TASK ITEM: Print each of the entries exactly, leaving nothing out.

RECORDS PROVIDED:
Calculated properties

Al$_{6}$Co$_{5}$ (No. 12), Cd$_{Al}$ (12-fold site), 1 in 18 | DFT-r2SCAN | substitution energy E$_{sub}$: 2.13 eV
(010) Cu$_{5}$RuTi$_{6}$ surface (No. 35), 19.6 Å film | HISS | N(E) within ~0.2 eV of E$_{F}$: 0.535 states/eV per atom
Al$_{3}$Pd$_{5}$ (No. 55), Cd$_{Pd}$ (next to 6 Al and 7 Pd), 10% Cd | DFT-PBEsol | N(E) within ~0.4 eV of E$_{F}$: 0.351 states/eV per atom
Al$_{3}$AgY$_{4}$, slab model of the (110) surface, about 10 Å thick, with In for the outermost Al | DFT-HSE06 | calculated band-gap energy: 0.00 eV
Ga$_{2}$Ba$_{3}$Si$_{4}$ (No. 12) | DFT-HSE06 (remark: doubtful: it includes the strain energy of another functional's geometry) | E$_{form}$: -0.45 eV per atom
ilmenite CdSnO3 (R-3), Sc substituting for Sn, 1 in 8 | BLYP (remark: doubtful: it includes the strain energy of another functional's geometry) | substitution energy E$_{sub}$: -3.97 eV
KTl (P63/mmc), (11-20) surface, 10.7 Å film | DFT-HSE06 | calculated band-gap energy: 0.00 eV
Zr4NiCu (P4/mcc), (101) surface, 8.0 Å film | DFT-HSE06 | work function: 3.46 eV
NbZrHf$_{2}$S$_{8}$ (No. 6), neutral S$_{i}$, 24-atom cell, from the pure elements | r²SCAN+D3(BJ) | formation energy: 1.06 eV
Al$_{6}$Cu$_{3}$Ag (No. 156) | r²SCAN+SOC | N(E) within ~0.4 eV of E$_{F}$: 0.249 states/eV per atom
NbTiSi (No. 157), Mg$_{Ti}$, 1 in 9 | vdW-DF3-opt1 | N(E) within ~0.4 eV of E$_{F}$: 0.587 states/eV per atom
Cd5B3O9F (Cm) | DFT-r2SCAN | unit-cell parameter a: 8.041 Å | unit-cell parameter b: 15.89 Å | unit-cell parameter c: 3.431 Å
SnNi$_{2}$BaSb (No. 129) | BEEF-vdW (remark: doubtful) | N(E) within ~0.2 eV of E$_{F}$: 0.619 states/eV per atom
ordered PdTeSe$_{0.5}$S$_{0.5}$ (No. 4), neutral V$_{S}$, 24-atom cell, from the pure elements | PET-OMat-S (machine-learned potential) (remark: doubtful: it includes the strain energy of another functional's geometry) | formation energy: 1.39 eV
ordered AgAlS$_{0.5}$Se$_{1.5}$ (No. 5), I$_{S}$, 1 in 4 | PET-OMat-S (machine-learned potential) | substitution energy E$_{sub}$: 1.41 eV
La2TiIr4Ge3 (P-4m2), neutral Ir vacancy (site 2 of 3), 30-atom cell | AM05 | N(E) within ~0.4 eV of E$_{F}$: 0.718 states/eV per atom
(110) NiPt$_{2}$CoFe$_{4}$ surface (No. 99), 5.7 Å film | DFT-HSE06 | net spin moment: 2.04 Bohr magnetons per atom
NiPt$_{3}$O$_{8}$ (No. 166), isolated sheet, 2 layers | rVV10 | energy of cleavage: 0.50 J/m^2
Ag$_{3}$SiTe$_{4}$ (No. 31) | DFT-r2SCAN | N(E) within ~0.4 eV of E$_{F}$: 0.524 states/eV per atom
(110) InAgPdHf surface (No. 216), 9.3 Å film | r²SCAN+rVV10 | work function: 4.51 eV
Bi$_{7}$SbO$_{4}$S$_{8}$ (No. 107) | HSE06+D3(BJ) | median energy of optical excitations: 3.732 eV
LuLaSr$_{2}$F$_{10}$ (No. 5) | AM05 (remark: doubtful: it includes the strain energy of another functional's geometry) | E$_{form}$: -4.05 eV per atom
MoTiN (No. 109) | DFT-PBEsol | V/N: 11.8 Å3/atom
Pd$_{3}$TiSr$_{2}$As$_{4}$ (No. 115), neutral Sr$_{Ti}$, 40-atom cell | DFT (LDA) | N(E) within ~0.4 eV of E$_{F}$: 0.372 states/eV per atom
DFT results

Q: What does r2SCAN give for Sr3In4Sn2 in C2/m?
A: The 450 nm reflectance is 60 %, the 550 nm reflectance is 58 %, the 633 nm reflectance is 56 % and the 650 nm reflectance is 56 %.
* 3C-SiC (F-43m), F on C's site, charge +1, F relaxed off the site: r2SCAN meta-GGA (remark: its structure depends on the supercell's size) off-center displacement of F 0.84 Å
DFT results

With AMSET (r2SCAN's bands fitted to HSE06's, with spin-orbit coupling), we obtain for Ca2I2Po (#166) (temperature: 300, bands: hse06, carriers: holes, doping: 19) a polar optical phonon scattering rate of holes in the pure crystal at 300 K of 100.5 per ps and a Seebeck coefficient calculated with AMSET at 300 K and a hole concentration of 10¹⁹ cm⁻³ of 273 μV/K.
Calculations on Pt2Be3 (I4/mmm) with r2SCAN+rVV10 yield an intraband plasma frequency maximised over crystal directions of 6.46 eV and a ħω_p,max − ħω_p,min of 2.30 eV.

Calculated properties

compound; theory; conduction band step from SnSe2 to MgPSe3 [eV]
1L-MgPSe3/1L-tin diselenide; r2SCAN+rVV10 with HSE06 band edges; 1.469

Calculated properties

SevenNet-0+D3(BJ) (machine-learned potential) predicts that a sheet of NpSO5 (under an in-plane biaxial strain of +3.6%) has a strain energy per atom of 6.939 meV per atom and an average in-plane stress (tensile positive) of 1.018 N/m. MACE-MPA-0 (machine-learned potential) predicts that rhombohedral ordered Mg0.25Hg0.75S [R3m] (under uniaxial strain of +1% in the [1-100] direction) has a strain energy per atom of 0.364 meV per atom and a σ_uniaxial (tensile > 0) of 0.454 GPa. PBEsol predicts that tetragonal ordered Cd0.25Hg0.25Zn0.5S [I-42m] (under uniaxial strain of -2% in the [001] direction) has a strain energy per atom of 1.131 meV per atom and a σ_uniaxial (tensile > 0) of -0.776 GPa. PET-OMat-S (machine-learned potential) gives Cs2Li2RhO4 [Immm] (+1% biaxial strain in the (001) plane) a strain energy per atom of 1.353 meV per atom and an average in-plane stress (σxx + σyy)/2 (tensile > 0) of 1.235 GPa.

ANSWER SECTION:
Calculated properties

Al$_{6}$Co$_{5}$ (No. 12), Cd$_{Al}$ (12-fold site), 1 in 18 | DFT-r2SCAN | substitution energy E$_{sub}$: 2.13 eV
(010) Cu$_{5}$RuTi$_{6}$ surface (No. 35), 19.6 Å film | HISS | N(E) within ~0.2 eV of E$_{F}$: 0.535 states/eV per atom
Al$_{3}$Pd$_{5}$ (No. 55), Cd$_{Pd}$ (next to 6 Al and 7 Pd), 10% Cd | DFT-PBEsol | N(E) within ~0.4 eV of E$_{F}$: 0.351 states/eV per atom
Al$_{3}$AgY$_{4}$, slab model of the (110) surface, about 10 Å thick, with In for the outermost Al | DFT-HSE06 | calculated band-gap energy: 0.00 eV
Ga$_{2}$Ba$_{3}$Si$_{4}$ (No. 12) | DFT-HSE06 (remark: doubtful: it includes the strain energy of another functional's geometry) | E$_{form}$: -0.45 eV per atom
ilmenite CdSnO3 (R-3), Sc substituting for Sn, 1 in 8 | BLYP (remark: doubtful: it includes the strain energy of another functional's geometry) | substitution energy E$_{sub}$: -3.97 eV
KTl (P63/mmc), (11-20) surface, 10.7 Å film | DFT-HSE06 | calculated band-gap energy: 0.00 eV
Zr4NiCu (P4/mcc), (101) surface, 8.0 Å film | DFT-HSE06 | work function: 3.46 eV
NbZrHf$_{2}$S$_{8}$ (No. 6), neutral S$_{i}$, 24-atom cell, from the pure elements | r²SCAN+D3(BJ) | formation energy: 1.06 eV
Al$_{6}$Cu$_{3}$Ag (No. 156) | r²SCAN+SOC | N(E) within ~0.4 eV of E$_{F}$: 0.249 states/eV per atom
NbTiSi (No. 157), Mg$_{Ti}$, 1 in 9 | vdW-DF3-opt1 | N(E) within ~0.4 eV of E$_{F}$: 0.587 states/eV per atom
Cd5B3O9F (Cm) | DFT-r2SCAN | unit-cell parameter a: 8.041 Å | unit-cell parameter b: 15.89 Å | unit-cell parameter c: 3.431 Å
SnNi$_{2}$BaSb (No. 129) | BEEF-vdW (remark: doubtful) | N(E) within ~0.2 eV of E$_{F}$: 0.619 states/eV per atom
ordered PdTeSe$_{0.5}$S$_{0.5}$ (No. 4), neutral V$_{S}$, 24-atom cell, from the pure elements | PET-OMat-S (machine-learned potential) (remark: doubtful: it includes the strain energy of another functional's geometry) | formation energy: 1.39 eV
ordered AgAlS$_{0.5}$Se$_{1.5}$ (No. 5), I$_{S}$, 1 in 4 | PET-OMat-S (machine-learned potential) | substitution energy E$_{sub}$: 1.41 eV
La2TiIr4Ge3 (P-4m2), neutral Ir vacancy (site 2 of 3), 30-atom cell | AM05 | N(E) within ~0.4 eV of E$_{F}$: 0.718 states/eV per atom
(110) NiPt$_{2}$CoFe$_{4}$ surface (No. 99), 5.7 Å film | DFT-HSE06 | net spin moment: 2.04 Bohr magnetons per atom
NiPt$_{3}$O$_{8}$ (No. 166), isolated sheet, 2 layers | rVV10 | energy of cleavage: 0.50 J/m^2
Ag$_{3}$SiTe$_{4}$ (No. 31) | DFT-r2SCAN | N(E) within ~0.4 eV of E$_{F}$: 0.524 states/eV per atom
(110) InAgPdHf surface (No. 216), 9.3 Å film | r²SCAN+rVV10 | work function: 4.51 eV
Bi$_{7}$SbO$_{4}$S$_{8}$ (No. 107) | HSE06+D3(BJ) | median energy of optical excitations: 3.732 eV
LuLaSr$_{2}$F$_{10}$ (No. 5) | AM05 (remark: doubtful: it includes the strain energy of another functional's geometry) | E$_{form}$: -4.05 eV per atom
MoTiN (No. 109) | DFT-PBEsol | V/N: 11.8 Å3/atom
Pd$_{3}$TiSr$_{2}$As$_{4}$ (No. 115), neutral Sr$_{Ti}$, 40-atom cell | DFT (LDA) | N(E) within ~0.4 eV of E$_{F}$: 0.372 states/eV per atom
DFT results

Q: What does r2SCAN give for Sr3In4Sn2 in C2/m?
A: The 450 nm reflectance is 60 %, the 550 nm reflectance is 58 %, the 633 nm reflectance is 56 % and the 650 nm reflectance is 56 %.
* 3C-SiC (F-43m), F on C's site, charge +1, F relaxed off the site: r2SCAN meta-GGA (remark: its structure depends on the supercell's size) off-center displacement of F 0.84 Å
DFT results

With AMSET (r2SCAN's bands fitted to HSE06's, with spin-orbit coupling), we obtain for Ca2I2Po (#166) (temperature: 300, bands: hse06, carriers: holes, doping: 19) a polar optical phonon scattering rate of holes in the pure crystal at 300 K of 100.5 per ps and a Seebeck coefficient calculated with AMSET at 300 K and a hole concentration of 10¹⁹ cm⁻³ of 273 μV/K.
Calculations on Pt2Be3 (I4/mmm) with r2SCAN+rVV10 yield an intraband plasma frequency maximised over crystal directions of 6.46 eV and a ħω_p,max − ħω_p,min of 2.30 eV.

Calculated properties

compound; theory; conduction band step from SnSe2 to MgPSe3 [eV]
1L-MgPSe3/1L-tin diselenide; r2SCAN+rVV10 with HSE06 band edges; 1.469

Calculated properties

SevenNet-0+D3(BJ) (machine-learned potential) predicts that a sheet of NpSO5 (under an in-plane biaxial strain of +3.6%) has a strain energy per atom of 6.939 meV per atom and an average in-plane stress (tensile positive) of 1.018 N/m. MACE-MPA-0 (machine-learned potential) predicts that rhombohedral ordered Mg0.25Hg0.75S [R3m] (under uniaxial strain of +1% in the [1-100] direction) has a strain energy per atom of 0.364 meV per atom and a σ_uniaxial (tensile > 0) of 0.454 GPa. PBEsol predicts that tetragonal ordered Cd0.25Hg0.25Zn0.5S [I-42m] (under uniaxial strain of -2% in the [001] direction) has a strain energy per atom of 1.131 meV per atom and a σ_uniaxial (tensile > 0) of -0.776 GPa. PET-OMat-S (machine-learned potential) gives Cs2Li2RhO4 [Immm] (+1% biaxial strain in the (001) plane) a strain energy per atom of 1.353 meV per atom and an average in-plane stress (σxx + σyy)/2 (tensile > 0) of 1.235 GPa.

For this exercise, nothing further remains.